> **Problem to work on**
Lines below starting with the line with "O -3.275 -3.281 -3.423" and going on through the line with "O -9.662 -3.171 -0.79" must be output exactly; the rest of the records must be left out.

(Entries taken from a collection)
Relaxed structures: MnPdO4

In MnPdO4, one Pd atom in 6 was replaced by Cu, Ag or Pt. All runs used one cell of 36 atoms, in which the atoms and the lattice relaxed.

MnPdO4 (P21/c), spin-polarized, relaxed in r2SCAN+rVV10:
{"group": "P2_1/c", "cell": {"a": 5.422, "b": 4.341, "c": 5.402, "beta": 113.42}, "sites": [["Mn", "2a", 0, 0, 0], ["O", "4e", 0.1547, 0.2292, 0.3216], ["O", "4e", 0.3185, 0.7209, 0.6573], ["Pd", "2d", 0.5, 0, 0.5]]}

MnPdO4 (started in P21/c), spin-polarized, relaxed in HSE12s:
{"group": "P-1", "cell": {"a": 4.402, "b": 5.302, "c": 5.307, "alpha": 112.39, "beta": 90.01, "gamma": 90.01}, "sites": [["Mn", "1a", 0, 0, 0], ["Mn", "1e", 0.5, 0.5, 0], ["O", "2i", 0.1887, 0.1439, 0.3356], ["O", "2i", 0.2039, 0.6664, 0.8545], ["O", "2i", 0.2964, 0.1662, 0.8547], ["O", "2i", 0.3108, 0.644, 0.3353], ["Pd", "1f", 0.5, 0, 0.5], ["Pd", "1g", 0, 0.5, 0.5]]}

MnPdO4 (started in P21/c), spin-polarized, relaxed in HSE06:
{"group": "P-1", "cell": {"a": 4.489, "b": 5.271, "c": 5.276, "alpha": 111.63, "beta": 90.02, "gamma": 90.02}, "sites": [["Mn", "1a", 0, 0, 0], ["Mn", "1f", 0.5, 0, 0.5], ["O", "2i", 0.1649, 0.3478, 0.1311], ["O", "2i", 0.1861, 0.8653, 0.6585], ["O", "2i", 0.3141, 0.8651, 0.1582], ["O", "2i", 0.335, 0.3475, 0.6308], ["Pd", "1e", 0.5, 0.5, 0], ["Pd", "1g", 0, 0.5, 0.5]]}

Cu substituting for Pd in MnPdO4 (P21/c), 1 in 6, spin-polarized, relaxed in r2SCAN:
36
Lattice="-2.0945 -4.369 4.9825 -5.4083 4.3562 0.0539 -3.3239 -4.3563 -4.9107" pbc="T T T"
Mn -8.716 0.006 -4.824
O -7.281 -0.89 -4.084
O -3.178 -3.379 -3.29
O -5.788 -3.119 -3.183
Mn -9.75 -2.176 -2.357
Mn -4.368 -2.18 -2.425
Cu -7.072 -0.002 -2.398
O -2.947 -1.241 -1.668
O -8.346 -1.264 -1.631
O -5.558 -0.982 -1.56
O -5.559 -5.341 -1.535
O -9.63 -3.167 -0.756
O -4.214 -3.171 -0.82
O -4.233 1.211 -0.833
O -6.828 -3.423 -0.689
O -6.863 0.885 -0.713
Pd -2.69 -2.198 0.033
Mn -5.428 -0.011 0.027
Pd -8.14 -6.531 0.099
Mn -5.415 -4.365 0.066
Pd -8.119 -2.187 0.093
O -4.002 -5.306 0.82
O -3.988 -0.936 0.795
O -6.608 -1.206 0.942
O -1.178 -1.215 0.893
O -6.617 -5.559 0.951
O -5.271 -3.389 1.667
O -5.261 0.976 1.652
O -7.892 -3.11 1.817
O -2.459 -3.12 1.755
Pd -3.75 -4.365 2.533
Mn -6.489 -2.197 2.543
Pd -3.757 -0.008 2.51
O -5.047 -1.254 3.288
O -7.654 -0.993 3.445
O -3.518 -3.437 4.247

Cu substituting for Pd in MnPdO4 (P21/c), 1 in 6, spin-polarized, relaxed in PBEsol (doubtful):
36
Lattice="-2.119 -4.3201 4.9786 -5.4181 4.3011 0.0709 -3.3119 -4.2982 -4.8773" pbc="T T T"
Mn -8.712 0.012 -4.766
O -7.315 -0.903 -4.028
O -3.184 -3.304 -3.287
O -5.761 -3.105 -3.159
Mn -4.367 -2.152 -2.398
Cu -7.076 -0.001 -2.363
Mn -9.756 -2.155 -2.309
O -8.416 -1.225 -1.577
O -2.973 -1.198 -1.638
O -5.58 -5.303 -1.488
O -5.551 -0.999 -1.509
O -4.202 -3.171 -0.816
O -4.228 1.175 -0.831
O -6.803 -3.346 -0.674
O -9.639 -3.16 -0.721
O -6.837 0.9 -0.697
Pd -2.698 -2.175 0.046
Mn -5.44 -0.014 0.041
Pd -8.156 -6.449 0.136
Mn -5.427 -4.312 0.091
Pd -8.136 -2.161 0.127
O -4.029 -0.946 0.812
O -4.051 -5.277 0.856
O -1.195 -1.18 0.912
O -6.651 -5.453 0.998
O -6.632 -1.162 0.974
O -5.273 -3.321 1.67
O -5.268 0.982 1.653
O -7.856 -3.098 1.831
O -2.447 -3.111 1.753
Pd -3.769 -4.314 2.543
Pd -3.773 -0.011 2.516
Mn -6.516 -2.168 2.562
O -5.095 -1.215 3.307
O -7.691 -1.006 3.477
O -3.512 -3.379 4.248

Cu substituting for Pd in MnPdO4 (P21/c), 1 in 6, spin-polarized, relaxed in r2SCAN+rVV10:
36
Lattice="-2.0972 -4.3393 4.9744 -5.4044 4.3275 0.0593 -3.316 -4.3269 -4.8978" pbc="T T T"
Pd -6.035 -2.148 -4.868
Mn -8.705 0.007 -4.806
O -7.282 -0.898 -4.061
O -3.161 -3.34 -3.285
O -5.765 -3.119 -3.181
Mn -4.362 -2.165 -2.416
Cu -7.064 -0.002 -2.387
Mn -9.74 -2.16 -2.343
O -2.958 -1.211 -1.651
O -8.345 -1.24 -1.614
O -5.562 -5.319 -1.521
O -5.562 -0.991 -1.547
O -9.611 -3.16 -0.753
O -4.197 -3.166 -0.821
O -4.22 1.189 -0.832
O -6.809 -3.381 -0.69
O -6.846 0.895 -0.712
Pd -2.688 -2.183 0.035
Mn -5.423 -0.01 0.033
Mn -5.41 -4.335 0.071
Pd -8.112 -2.171 0.1
O -4.011 -5.289 0.831
O -4 -0.95 0.807
O -1.188 -1.192 0.897
O -6.623 -5.504 0.962
O -6.614 -1.182 0.954
O -5.247 0.985 1.646
O -5.259 -3.351 1.663
O -2.445 -3.116 1.745
O -7.88 -3.102 1.814
Pd -3.748 -4.336 2.531
Mn -6.485 -2.182 2.544
Pd -3.756 -0.007 2.508
O -5.059 -1.227 3.294
O -7.662 -1.001 3.452
O -3.505 -3.393 4.232

Ag substituting for Pd in MnPdO4 (P21/c), 1 in 6, spin-polarized, relaxed in r2SCAN:
36
Lattice="-2.0817 -4.387 5.0058 -5.4542 4.3818 0.0276 -3.3586 -4.3592 -4.9437" pbc="T T T"
O -7.429 -0.93 -4.183
O -3.292 -3.312 -3.427
O -5.861 -3.079 -3.203
Mn -4.404 -2.177 -2.452
Pd -7.125 -4.357 -2.422
Ag -7.131 0.014 -2.439
O -2.947 -1.274 -1.702
O -5.618 -5.358 -1.551
O -8.469 -1.236 -1.63
O -5.516 -1.041 -1.478
O -4.195 -3.223 -0.862
O -4.234 1.201 -0.862
O -9.692 -3.165 -0.814
O -6.851 -3.404 -0.719
O -6.833 0.959 -0.694
Pd -2.711 -2.199 0.027
Pd -8.179 -6.541 0.074
Mn -5.445 -4.37 0.051
Pd -8.172 -2.179 0.064
Mn -5.422 -0.007 0.05
O -4.039 -5.336 0.82
O -4.013 -0.948 0.809
O -6.652 -1.193 0.943
O -1.216 -1.195 0.901
O -6.694 -5.518 0.963
O -5.272 -3.383 1.653
O -2.464 -3.142 1.74
O -5.281 0.994 1.654
O -7.875 -3.123 1.759
Pd -3.765 -4.383 2.523
Mn -6.488 -2.181 2.543
Mn -6.498 2.182 2.53
O -5.067 -1.239 3.305
O -7.705 -0.993 3.419
O -3.518 -3.433 4.236
Mn -2.11 -4.374 4.995

Ag substituting for Pd in MnPdO4 (P21/c), 1 in 6, spin-polarized, relaxed in PBEsol (doubtful: it relaxed to a cell whose proportions differ from the given one's by over 8%):
36
Lattice="-2.1199 -4.3387 5.0033 -5.4607 4.3147 0.0499 -3.3555 -4.309 -4.9123" pbc="T T T"
O -7.467 -0.971 -4.127
O -3.323 -3.268 -3.405
O -5.85 -3.068 -3.175
Pd -7.145 -4.312 -2.381
Mn -4.411 -2.158 -2.424
Ag -7.141 0 -2.399
O -2.971 -1.247 -1.674
O -8.55 -1.247 -1.579
O -5.648 -5.321 -1.508
O -5.498 -1.047 -1.444
O -4.234 1.168 -0.857
O -9.724 -3.178 -0.76
O -4.2 -3.22 -0.847
O -6.843 -3.34 -0.699
O -6.815 0.971 -0.672
Pd -2.726 -2.18 0.047
Mn -0.019 0.01 -0.001
Mn -5.47 -4.327 0.077
Pd -8.201 -2.17 0.102
Mn -5.447 -0.016 0.064
O -4.055 -0.956 0.829
O -4.098 -5.314 0.854
O -1.232 -1.174 0.92
O -6.741 -5.434 1.002
O -6.677 -1.161 0.964
O -5.293 -3.333 1.662
O -5.306 0.981 1.665
O -7.851 -3.092 1.783
O -2.474 -3.127 1.75
Pd -3.796 -4.342 2.536
Mn -6.522 -2.162 2.559
Mn -6.525 2.132 2.558
O -5.112 -1.218 3.317
O -7.74 -1.011 3.452
O -3.53 -3.389 4.238
Pd -4.86 -2.164 5.02

Ag substituting for Pd in MnPdO4 (P21/c), 1 in 6, spin-polarized, relaxed in r2SCAN+rVV10:
36
Lattice="-2.0791 -4.3624 4.9961 -5.4455 4.3582 0.0292 -3.3511 -4.3349 -4.933" pbc="T T T"
O -7.424 -0.937 -4.166
O -3.275 -3.281 -3.423
O -5.838 -3.078 -3.203
Pd -7.112 -4.333 -2.416
Mn -4.396 -2.164 -2.446
Ag -7.118 0.015 -2.432
O -2.954 -1.251 -1.69
O -8.461 -1.215 -1.619
O -5.613 -5.338 -1.543
O -5.516 -1.047 -1.469
O -4.182 -3.213 -0.863
O -4.22 1.184 -0.863
O -9.668 -3.157 -0.815
O -6.831 -3.374 -0.721
O -6.813 0.966 -0.697
Pd -2.706 -2.186 0.027
Pd -8.164 -6.505 0.077
Mn -5.435 -4.345 0.052
Pd -8.158 -2.166 0.066
Mn -5.414 -0.007 0.052
O -4.039 -5.317 0.825
O -4.016 -0.955 0.814
O -6.648 -1.175 0.948
O -1.22 -1.177 0.904
O -6.689 -5.478 0.967
O -5.257 -3.353 1.647
O -5.266 0.999 1.648
O -2.451 -3.136 1.731
O -7.855 -3.118 1.752
Pd -3.759 -4.358 2.519
Mn -6.478 -2.169 2.54
Mn -6.487 2.171 2.526
O -5.069 -1.22 3.305
O -7.699 -0.996 3.418
O -3.504 -3.401 4.222
Mn -2.106 -4.349 4.985

Ag substituting for Pd in MnPdO4 (P21/c), 1 in 6, spin-polarized, relaxed in HSE06:
36
Lattice="-1.945 -4.4949 4.9043 -5.3058 4.5049 -0.0467 -3.3315 -4.4779 -4.9339" pbc="T T T"
Pd -5.994 -2.211 -4.952
O -7.074 -0.7 -4.355
O -3.412 -3.616 -3.329
O -5.944 -2.912 -3.119
Pd -6.955 -4.462 -2.503
Mn -4.314 -2.233 -2.487
Ag -6.967 0.02 -2.511
O -2.684 -1.553 -1.856
O -8.03 -1.498 -1.869
O -5.34 -5.308 -1.72
O -5.216 -0.85 -1.646
O -9.57 -3.042 -0.852
O -4.232 -3.111 -0.82
O -4.273 1.431 -0.801
O -6.864 -3.726 -0.693
O -6.859 0.74 -0.667
Pd -7.939 -2.228 -0.059
Mn -5.286 -4.48 -0.035
Pd -2.633 -2.255 -0.023
Mn -5.262 -0.001 -0.025
O -3.709 -5.234 0.622
O -3.695 -0.737 0.619
O -6.341 -5.849 0.749
O -6.308 -1.413 0.735
O -1.023 -1.419 0.76
O -5.233 -3.652 1.649
O -5.251 0.845 1.653
O -7.848 -2.957 1.751
O -2.563 -2.975 1.802
Pd -3.617 -4.498 2.433
Mn -6.256 -2.235 2.417
Mn -0.985 -2.248 2.446
O -4.678 -1.507 3.061
O -7.296 -0.823 3.164
O -3.546 -3.745 4.245
Mn -1.979 -4.482 4.888

Pt substituting for Pd in MnPdO4 (P21/c), 1 in 6, spin-polarized, relaxed in r2SCAN:
36
Lattice="-2.0926 -4.3682 4.9943 -5.4345 4.3702 0.0539 -3.339 -4.3685 -4.9413" pbc="T T T"
O -7.36 -0.943 -4.134
O -3.184 -3.386 -3.341
O -5.803 -3.126 -3.202
Pd -7.101 -4.366 -2.414
Mn -4.386 -2.184 -2.444
Pt -7.103 0.001 -2.417
O -2.97 -1.242 -1.686
O -8.408 -1.232 -1.634
O -5.594 -5.358 -1.548
O -5.589 -0.982 -1.546
O -9.662 -3.171 -0.79
O -4.223 -3.177 -0.844
O -4.226 1.195 -0.841
O -6.843 -3.415 -0.707
O -6.847 0.946 -0.7
Pd -2.717 -2.182 0.029
Mn -5.433 -4.368 0.053
Pd -8.15 -2.183 0.08
Mn -5.427 0.001 0.066
O -4.022 -5.32 0.814
O -4.02 -0.947 0.818
O -1.207 -1.194 0.894
O -6.642 -5.559 0.951
O -6.638 -1.194 0.951
O -5.272 -3.378 1.655
O -2.46 -3.132 1.736
O -5.274 0.992 1.66
O -7.892 -3.133 1.794
Pd -3.764 -4.37 2.521
Mn -1.052 -2.185 2.496
Mn -6.474 -2.182 2.552
O -5.066 -1.235 3.312
O -7.686 -0.989 3.442
O -3.507 -3.42 4.23
Mn -2.1 -4.368 4.982
Pd -4.809 -2.185 5.019

Pt substituting for Pd in MnPdO4 (P21/c), 1 in 6, spin-polarized, relaxed in PBEsol (doubtful: it relaxed to a cell whose proportions differ from the given one's by over 8%):
36
Lattice="-2.1045 -4.318 4.9863 -5.4387 4.3227 0.0674 -3.3277 -4.3194 -4.9215" pbc="T T T"
O -7.377 -0.953 -4.093
O -3.172 -3.338 -3.328
O -5.766 -3.121 -3.194
Pd -7.098 -4.315 -2.391
Mn -4.382 -2.158 -2.428
Pt -7.102 0.003 -2.394
O -2.998 -1.196 -1.661
O -8.424 -1.193 -1.601
O -5.592 -5.308 -1.527
O -5.592 -0.978 -1.527
O -4.221 -3.153 -0.839
O -9.664 -3.144 -0.773
O -4.225 1.169 -0.832
O -6.817 -3.347 -0.701
O -6.826 0.959 -0.694
Pd -2.72 -2.155 0.034
Pd -2.717 2.158 0.033
Mn -5.434 -4.317 0.066
Pd -8.154 -2.156 0.099
Mn -5.428 0.002 0.083
O -4.052 -5.287 0.832
O -4.052 -0.968 0.841
O -1.212 -1.166 0.899
O -6.648 -5.481 0.97
O -6.644 -1.168 0.972
O -5.277 -3.326 1.658
O -2.435 -3.128 1.721
O -5.277 0.999 1.662
O -7.884 -3.119 1.8
Pd -3.771 -4.32 2.523
Mn -1.062 -2.159 2.491
Mn -6.479 -2.156 2.562
O -5.106 -1.187 3.332
O -7.703 -0.991 3.459
O -3.489 -3.348 4.212
Mn -2.113 -4.318 4.97

Pt substituting for Pd in MnPdO4 (P21/c), 1 in 6, spin-polarized, relaxed in r2SCAN+rVV10:
36
Lattice="-2.0907 -4.3452 4.9846 -5.4258 4.347 0.0551 -3.3327 -4.3457 -4.9304" pbc="T T T"
O -7.356 -0.95 -4.119
O -3.173 -3.359 -3.337
O -5.785 -3.12 -3.199
Pd -7.089 -4.343 -2.408
Mn -4.379 -2.172 -2.438
Pt -7.092 0.001 -2.41
O -2.973 -1.224 -1.676
O -8.402 -1.215 -1.622
O -5.591 -5.339 -1.54
O -5.585 -0.985 -1.538
O -9.64 -3.165 -0.79
O -4.209 -3.171 -0.845
O -4.212 1.178 -0.842
O -6.823 -3.385 -0.71
O -6.827 0.952 -0.701
Pd -2.713 -2.171 0.03
Mn -5.424 -4.345 0.054
Pd -8.137 -2.171 0.082
Mn -5.418 0.001 0.068
O -4.025 -5.305 0.819
O -4.022 -0.954 0.823
O -1.213 -1.177 0.897
O -6.639 -5.519 0.954
O -6.634 -1.178 0.954
O -5.257 -3.351 1.649
O -2.449 -3.128 1.727
O -5.258 0.999 1.653
O -7.872 -3.128 1.786
Pd -3.759 -4.347 2.517
Mn -6.464 -2.171 2.548
Mn -1.052 -2.174 2.492
O -5.067 -1.216 3.312
O -7.684 -0.996 3.441
O -3.494 -3.39 4.216
Mn -2.098 -4.345 4.972
Pd -4.802 -2.174 5.01

Pt substituting for Pd in MnPdO4 (P21/c), 1 in 6, spin-polarized, relaxed in HSE12s:
36
Lattice="-1.9959 -4.4223 4.9052 -5.2956 4.4214 0.0033 -3.3025 -4.4237 -4.9033" pbc="T T T"
O -7.094 -0.818 -4.223
O -3.222 -3.537 -3.268
O -5.82 -3.011 -3.137
Mn -4.3 -2.212 -2.45
Pd -6.947 -4.421 -2.447
Pt -6.947 -0.002 -2.449
O -8.097 -1.408 -1.754
O -2.779 -1.414 -1.763
O -5.389 -5.306 -1.643
O -5.377 -0.888 -1.632
O -9.507 -3.1 -0.8
O -4.203 -3.103 -0.806
O -4.205 1.326 -0.806
O -6.807 -3.611 -0.689
O -6.801 0.815 -0.674
Mn -5.297 -4.424 0.002
Pd -7.945 -2.213 0.004
Pd -2.649 -2.212 0.005
Mn -5.289 0 0.012
O -3.788 -5.236 0.694
O -3.784 -0.809 0.697
O -6.391 -5.744 0.811
O -6.384 -1.326 0.808
O -1.092 -1.327 0.809
O -5.206 -3.541 1.648
O -5.207 0.883 1.654
O -7.794 -3.018 1.762
O -2.516 -3.019 1.765
Pd -3.648 -4.426 2.452
Mn -6.289 -2.21 2.453
Mn -1.003 -2.214 2.455
O -4.777 -1.405 3.143
O -7.381 -0.885 3.257
O -3.509 -3.615 4.211
Mn -2.003 -4.424 4.896
Pd -4.644 -2.212 4.903

Pt substituting for Pd in MnPdO4 (P21/c), 1 in 6, spin-polarized, relaxed in HSE06:
36
Lattice="-1.9665 -4.4912 4.9045 -5.2774 4.4919 -0.0196 -3.3115 -4.4931 -4.9265" pbc="T T T"
O -7.022 -0.749 -4.305
O -3.274 -3.651 -3.26
O -5.874 -2.982 -3.123
Pd -6.932 -4.49 -2.483
Mn -4.295 -2.247 -2.473
Pt -6.933 -0.001 -2.483
O -8.005 -1.507 -1.843
O -2.715 -1.511 -1.824
O -5.322 -5.331 -1.697
O -5.315 -0.843 -1.687
O -9.531 -3.086 -0.818
O -4.244 -3.093 -0.8
O -4.247 1.404 -0.798
O -6.847 -3.743 -0.675
O -6.845 0.748 -0.662
Mn -5.278 -4.492 -0.021
Pd -7.916 -2.246 -0.031
Pd -2.639 -2.246 -0.007
Mn -5.27 0 -0.01
O -3.708 -5.241 0.632
O -3.704 -0.745 0.636
O -6.311 -5.891 0.757
O -6.302 -1.407 0.755
O -1.031 -1.405 0.778
O -5.233 -3.654 1.655
O -5.233 0.841 1.659
O -7.828 -2.986 1.781
O -2.559 -2.992 1.802
Pd -3.624 -4.494 2.44
Mn -6.256 -2.244 2.43
Mn -0.989 -2.247 2.454
O -4.686 -1.5 3.082
O -7.288 -0.84 3.206
O -3.54 -3.746 4.248
Mn -1.974 -4.492 4.894
Pd -4.605 -2.245 4.891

> **Task result**
O -3.275 -3.281 -3.423
O -5.838 -3.078 -3.203
Pd -7.112 -4.333 -2.416
Mn -4.396 -2.164 -2.446
Ag -7.118 0.015 -2.432
O -2.954 -1.251 -1.69
O -8.461 -1.215 -1.619
O -5.613 -5.338 -1.543
O -5.516 -1.047 -1.469
O -4.182 -3.213 -0.863
O -4.22 1.184 -0.863
O -9.668 -3.157 -0.815
O -6.831 -3.374 -0.721
O -6.813 0.966 -0.697
Pd -2.706 -2.186 0.027
Pd -8.164 -6.505 0.077
Mn -5.435 -4.345 0.052
Pd -8.158 -2.166 0.066
Mn -5.414 -0.007 0.052
O -4.039 -5.317 0.825
O -4.016 -0.955 0.814
O -6.648 -1.175 0.948
O -1.22 -1.177 0.904
O -6.689 -5.478 0.967
O -5.257 -3.353 1.647
O -5.266 0.999 1.648
O -2.451 -3.136 1.731
O -7.855 -3.118 1.752
Pd -3.759 -4.358 2.519
Mn -6.478 -2.169 2.54
Mn -6.487 2.171 2.526
O -5.069 -1.22 3.305
O -7.699 -0.996 3.418
O -3.504 -3.401 4.222
Mn -2.106 -4.349 4.985

Ag substituting for Pd in MnPdO4 (P21/c), 1 in 6, spin-polarized, relaxed in HSE06:
36
Lattice="-1.945 -4.4949 4.9043 -5.3058 4.5049 -0.0467 -3.3315 -4.4779 -4.9339" pbc="T T T"
Pd -5.994 -2.211 -4.952
O -7.074 -0.7 -4.355
O -3.412 -3.616 -3.329
O -5.944 -2.912 -3.119
Pd -6.955 -4.462 -2.503
Mn -4.314 -2.233 -2.487
Ag -6.967 0.02 -2.511
O -2.684 -1.553 -1.856
O -8.03 -1.498 -1.869
O -5.34 -5.308 -1.72
O -5.216 -0.85 -1.646
O -9.57 -3.042 -0.852
O -4.232 -3.111 -0.82
O -4.273 1.431 -0.801
O -6.864 -3.726 -0.693
O -6.859 0.74 -0.667
Pd -7.939 -2.228 -0.059
Mn -5.286 -4.48 -0.035
Pd -2.633 -2.255 -0.023
Mn -5.262 -0.001 -0.025
O -3.709 -5.234 0.622
O -3.695 -0.737 0.619
O -6.341 -5.849 0.749
O -6.308 -1.413 0.735
O -1.023 -1.419 0.76
O -5.233 -3.652 1.649
O -5.251 0.845 1.653
O -7.848 -2.957 1.751
O -2.563 -2.975 1.802
Pd -3.617 -4.498 2.433
Mn -6.256 -2.235 2.417
Mn -0.985 -2.248 2.446
O -4.678 -1.507 3.061
O -7.296 -0.823 3.164
O -3.546 -3.745 4.245
Mn -1.979 -4.482 4.888

Pt substituting for Pd in MnPdO4 (P21/c), 1 in 6, spin-polarized, relaxed in r2SCAN:
36
Lattice="-2.0926 -4.3682 4.9943 -5.4345 4.3702 0.0539 -3.339 -4.3685 -4.9413" pbc="T T T"
O -7.36 -0.943 -4.134
O -3.184 -3.386 -3.341
O -5.803 -3.126 -3.202
Pd -7.101 -4.366 -2.414
Mn -4.386 -2.184 -2.444
Pt -7.103 0.001 -2.417
O -2.97 -1.242 -1.686
O -8.408 -1.232 -1.634
O -5.594 -5.358 -1.548
O -5.589 -0.982 -1.546
O -9.662 -3.171 -0.79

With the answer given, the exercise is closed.